◆ TASK TO COMPLETE ◆
Would you set down all of the entries below exactly as they stand?

◆ RECORD SET ◆
Computed values

Task: estimate the r²SCAN result for a neutral Sr vacancy in SrYAl4 (space group F-43m) (supercell of 24 atoms).
Answer: average nearest-neighbor outward relaxation at the defect site -0.050 angstrom and greatest distance moved by any host atom 0.228 angstrom

Q: What does r²SCAN give for a neutral Ga vacancy (site 4 of 4) in Ga4AlP3As2 (space group Cm) (supercell of 30 atoms)?
A: The average nearest-neighbor outward relaxation at the defect site is -0.102 angstrom and the greatest distance moved by any host atom is 0.246 angstrom.

Q: What does r²SCAN give for a neutral Ce vacancy in CeNi2Al3 (space group P6/mmm) (supercell of 36 atoms)?
A: The average nearest-neighbor outward relaxation at the defect site is -0.001 angstrom and the greatest distance moved by any host atom is 0.092 angstrom.

Task: estimate the r²SCAN result for a neutral Sn vacancy (site 2 of 3) in AgIn6Au5Sn3 (space group P1) (supercell of 30 atoms).
Answer: average nearest-neighbor outward relaxation at the defect site 0.091 angstrom and greatest distance moved by any host atom 0.251 angstrom

Q: What does r²SCAN give for a neutral Si antisite on the Co site in ThCr2Si2-type LaCo2Si2 (supercell of 25 atoms)?
A: The average nearest-neighbor outward relaxation at the defect site is 0.112 angstrom and the greatest distance moved by any host atom is 0.119 angstrom.

Task: estimate the r²SCAN result for a neutral K antisite on the Cs site in CsKCl2F2 (space group I4mm) (supercell of 30 atoms).
Answer: average nearest-neighbor outward relaxation at the defect site -0.168 angstrom and greatest distance moved by any host atom 0.201 angstrom

Task: estimate the r²SCAN result for a neutral Ca vacancy (next to 6 Sn) in CaGaSn (space group P6_3/mmc) (supercell of 36 atoms).
Answer: average nearest-neighbor outward relaxation at the defect site -0.050 angstrom and greatest distance moved by any host atom 0.075 angstrom

Q: What does r²SCAN give for a neutral N vacancy (next to 2 Ga, 1 Mg and 1 Sn) in MgGaSnN3 (space group Cc) (supercell of 36 atoms)?
A: The average nearest-neighbor outward relaxation at the defect site is 0.016 angstrom and the greatest distance moved by any host atom is 0.205 angstrom.

Q: What does r²SCAN give for a neutral P antisite on the Al site in In2AlP3 (space group C222_1) (supercell of 24 atoms)?
A: The average nearest-neighbor outward relaxation at the defect site is -0.003 angstrom and the greatest distance moved by any host atom is 0.043 angstrom.

Q: What does r²SCAN give for a neutral Cu vacancy in AgCu2Cl4 (space group P-42m) (28-atom cell)?
A: The average nearest-neighbor outward relaxation at the defect site is 0.326 angstrom and the greatest distance moved by any host atom is 0.377 angstrom.

Q: What does r²SCAN give for a neutral Hf vacancy (site 2 of 2) in Hf2ZrN2 (space group R3m) (supercell of 35 atoms)?
A: The average nearest-neighbor outward relaxation at the defect site is 0.105 angstrom and the greatest distance moved by any host atom is 0.125 angstrom.

Q: What does r²SCAN give for a neutral Zn vacancy (site 3 of 3) in CdZn5O6 (space group C2/m) (24-atom cell)?
A: The average nearest-neighbor outward relaxation at the defect site is 0.176 angstrom and the greatest distance moved by any host atom is 0.196 angstrom.

Task: estimate the PBEsol result for a neutral Au vacancy (site 3 of 3) in AuSn3 (space group C2) (supercell of 32 atoms).
Answer: average nearest-neighbor outward relaxation at the defect site -0.093 angstrom and greatest distance moved by any host atom 0.424 angstrom

Q: What does r²SCAN give for a neutral Sc vacancy (site 3 of 3) in Sc5N4 (space group R-3m) (36-atom cell)?
A: The average nearest-neighbor outward relaxation at the defect site is 0.136 angstrom and the greatest distance moved by any host atom is 0.149 angstrom.

Task: estimate the r²SCAN result for a neutral Sn vacancy in Pd3Sn2S2 (space group I2_13) (supercell of 28 atoms) (remark: doubtful: the cells may differ in a second way, such as a distortion that only some of them made, so their differences needn't come from the stated change).
Answer: average nearest-neighbor outward relaxation at the defect site 0.099 angstrom and greatest distance moved by any host atom 0.317 angstrom

Q: What does r²SCAN give for a neutral Ga vacancy in ScGaN2 (space group R-3m) (supercell of 28 atoms)?
A: The average nearest-neighbor outward relaxation at the defect site is 0.142 angstrom and the greatest distance moved by any host atom is 0.148 angstrom.

Q: What does PBEsol give for a neutral Al vacancy (next to 4 Al, 6 Co and 4 Cu) in Co3CuAl2 (space group P4mm) (supercell of 24 atoms)?
A: The average nearest-neighbor outward relaxation at the defect site is -0.048 angstrom and the greatest distance moved by any host atom is 0.166 angstrom.

Q: What does r2SCAN+D3(BJ) give for a neutral Ti vacancy in TiP2S6 (space group R3) (supercell of 36 atoms)?
A: The average nearest-neighbor outward relaxation at the defect site is 0.194 angstrom and the greatest distance moved by any host atom is 0.321 angstrom.

Q: What does r²SCAN give for a neutral Cd vacancy (site 1 of 5) in Cd5ZnS3Se3 (space group P3m1) (supercell of 36 atoms)?
A: The average nearest-neighbor outward relaxation at the defect site is -0.108 angstrom and the greatest distance moved by any host atom is 0.284 angstrom.

Q: What does r²SCAN give for a neutral Ca vacancy in CaZnGe (space group P6_3/mmc) (supercell of 24 atoms)?
A: The average nearest-neighbor outward relaxation at the defect site is -0.037 angstrom and the greatest distance moved by any host atom is 0.116 angstrom.

Q: What does r²SCAN give for a neutral In vacancy (site 1 of 2) in LaYIn6 (space group P-6m2) (supercell of 24 atoms)?
A: The average nearest-neighbor outward relaxation at the defect site is -0.029 angstrom and the greatest distance moved by any host atom is 0.107 angstrom.

Task: estimate the PBEsol result for a neutral In vacancy in TmNi4In (space group F-43m) (supercell of 24 atoms).
Answer: average nearest-neighbor outward relaxation at the defect site -0.008 angstrom and greatest distance moved by any host atom 0.284 angstrom

Task: estimate the r²SCAN result for a neutral Pd vacancy in HfPtPd2 (space group Cmcm) (supercell of 32 atoms).
Answer: average nearest-neighbor outward relaxation at the defect site -0.035 angstrom and greatest distance moved by any host atom 0.074 angstrom

Q: What does r²SCAN give for a neutral Al vacancy (site 2 of 3) in Ga3Al3As5Sb (space group Pm) (supercell of 24 atoms)?
A: The average nearest-neighbor outward relaxation at the defect site is -0.199 angstrom and the greatest distance moved by any host atom is 0.354 angstrom.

◆ TASK OUTPUT ◆
Computed values

Task: estimate the r²SCAN result for a neutral Sr vacancy in SrYAl4 (space group F-43m) (supercell of 24 atoms).
Answer: average nearest-neighbor outward relaxation at the defect site -0.050 angstrom and greatest distance moved by any host atom 0.228 angstrom

Q: What does r²SCAN give for a neutral Ga vacancy (site 4 of 4) in Ga4AlP3As2 (space group Cm) (supercell of 30 atoms)?
A: The average nearest-neighbor outward relaxation at the defect site is -0.102 angstrom and the greatest distance moved by any host atom is 0.246 angstrom.

Q: What does r²SCAN give for a neutral Ce vacancy in CeNi2Al3 (space group P6/mmm) (supercell of 36 atoms)?
A: The average nearest-neighbor outward relaxation at the defect site is -0.001 angstrom and the greatest distance moved by any host atom is 0.092 angstrom.

Task: estimate the r²SCAN result for a neutral Sn vacancy (site 2 of 3) in AgIn6Au5Sn3 (space group P1) (supercell of 30 atoms).
Answer: average nearest-neighbor outward relaxation at the defect site 0.091 angstrom and greatest distance moved by any host atom 0.251 angstrom

Q: What does r²SCAN give for a neutral Si antisite on the Co site in ThCr2Si2-type LaCo2Si2 (supercell of 25 atoms)?
A: The average nearest-neighbor outward relaxation at the defect site is 0.112 angstrom and the greatest distance moved by any host atom is 0.119 angstrom.

Task: estimate the r²SCAN result for a neutral K antisite on the Cs site in CsKCl2F2 (space group I4mm) (supercell of 30 atoms).
Answer: average nearest-neighbor outward relaxation at the defect site -0.168 angstrom and greatest distance moved by any host atom 0.201 angstrom

Task: estimate the r²SCAN result for a neutral Ca vacancy (next to 6 Sn) in CaGaSn (space group P6_3/mmc) (supercell of 36 atoms).
Answer: average nearest-neighbor outward relaxation at the defect site -0.050 angstrom and greatest distance moved by any host atom 0.075 angstrom

Q: What does r²SCAN give for a neutral N vacancy (next to 2 Ga, 1 Mg and 1 Sn) in MgGaSnN3 (space group Cc) (supercell of 36 atoms)?
A: The average nearest-neighbor outward relaxation at the defect site is 0.016 angstrom and the greatest distance moved by any host atom is 0.205 angstrom.

Q: What does r²SCAN give for a neutral P antisite on the Al site in In2AlP3 (space group C222_1) (supercell of 24 atoms)?
A: The average nearest-neighbor outward relaxation at the defect site is -0.003 angstrom and the greatest distance moved by any host atom is 0.043 angstrom.

Q: What does r²SCAN give for a neutral Cu vacancy in AgCu2Cl4 (space group P-42m) (28-atom cell)?
A: The average nearest-neighbor outward relaxation at the defect site is 0.326 angstrom and the greatest distance moved by any host atom is 0.377 angstrom.

Q: What does r²SCAN give for a neutral Hf vacancy (site 2 of 2) in Hf2ZrN2 (space group R3m) (supercell of 35 atoms)?
A: The average nearest-neighbor outward relaxation at the defect site is 0.105 angstrom and the greatest distance moved by any host atom is 0.125 angstrom.

Q: What does r²SCAN give for a neutral Zn vacancy (site 3 of 3) in CdZn5O6 (space group C2/m) (24-atom cell)?
A: The average nearest-neighbor outward relaxation at the defect site is 0.176 angstrom and the greatest distance moved by any host atom is 0.196 angstrom.

Task: estimate the PBEsol result for a neutral Au vacancy (site 3 of 3) in AuSn3 (space group C2) (supercell of 32 atoms).
Answer: average nearest-neighbor outward relaxation at the defect site -0.093 angstrom and greatest distance moved by any host atom 0.424 angstrom

Q: What does r²SCAN give for a neutral Sc vacancy (site 3 of 3) in Sc5N4 (space group R-3m) (36-atom cell)?
A: The average nearest-neighbor outward relaxation at the defect site is 0.136 angstrom and the greatest distance moved by any host atom is 0.149 angstrom.

Task: estimate the r²SCAN result for a neutral Sn vacancy in Pd3Sn2S2 (space group I2_13) (supercell of 28 atoms) (remark: doubtful: the cells may differ in a second way, such as a distortion that only some of them made, so their differences needn't come from the stated change).
Answer: average nearest-neighbor outward relaxation at the defect site 0.099 angstrom and greatest distance moved by any host atom 0.317 angstrom

Q: What does r²SCAN give for a neutral Ga vacancy in ScGaN2 (space group R-3m) (supercell of 28 atoms)?
A: The average nearest-neighbor outward relaxation at the defect site is 0.142 angstrom and the greatest distance moved by any host atom is 0.148 angstrom.

Q: What does PBEsol give for a neutral Al vacancy (next to 4 Al, 6 Co and 4 Cu) in Co3CuAl2 (space group P4mm) (supercell of 24 atoms)?
A: The average nearest-neighbor outward relaxation at the defect site is -0.048 angstrom and the greatest distance moved by any host atom is 0.166 angstrom.

Q: What does r2SCAN+D3(BJ) give for a neutral Ti vacancy in TiP2S6 (space group R3) (supercell of 36 atoms)?
A: The average nearest-neighbor outward relaxation at the defect site is 0.194 angstrom and the greatest distance moved by any host atom is 0.321 angstrom.

Q: What does r²SCAN give for a neutral Cd vacancy (site 1 of 5) in Cd5ZnS3Se3 (space group P3m1) (supercell of 36 atoms)?
A: The average nearest-neighbor outward relaxation at the defect site is -0.108 angstrom and the greatest distance moved by any host atom is 0.284 angstrom.

Q: What does r²SCAN give for a neutral Ca vacancy in CaZnGe (space group P6_3/mmc) (supercell of 24 atoms)?
A: The average nearest-neighbor outward relaxation at the defect site is -0.037 angstrom and the greatest distance moved by any host atom is 0.116 angstrom.

Q: What does r²SCAN give for a neutral In vacancy (site 1 of 2) in LaYIn6 (space group P-6m2) (supercell of 24 atoms)?
A: The average nearest-neighbor outward relaxation at the defect site is -0.029 angstrom and the greatest distance moved by any host atom is 0.107 angstrom.

Task: estimate the PBEsol result for a neutral In vacancy in TmNi4In (space group F-43m) (supercell of 24 atoms).
Answer: average nearest-neighbor outward relaxation at the defect site -0.008 angstrom and greatest distance moved by any host atom 0.284 angstrom

Task: estimate the r²SCAN result for a neutral Pd vacancy in HfPtPd2 (space group Cmcm) (supercell of 32 atoms).
Answer: average nearest-neighbor outward relaxation at the defect site -0.035 angstrom and greatest distance moved by any host atom 0.074 angstrom

Q: What does r²SCAN give for a neutral Al vacancy (site 2 of 3) in Ga3Al3As5Sb (space group Pm) (supercell of 24 atoms)?
A: The average nearest-neighbor outward relaxation at the defect site is -0.199 angstrom and the greatest distance moved by any host atom is 0.354 angstrom.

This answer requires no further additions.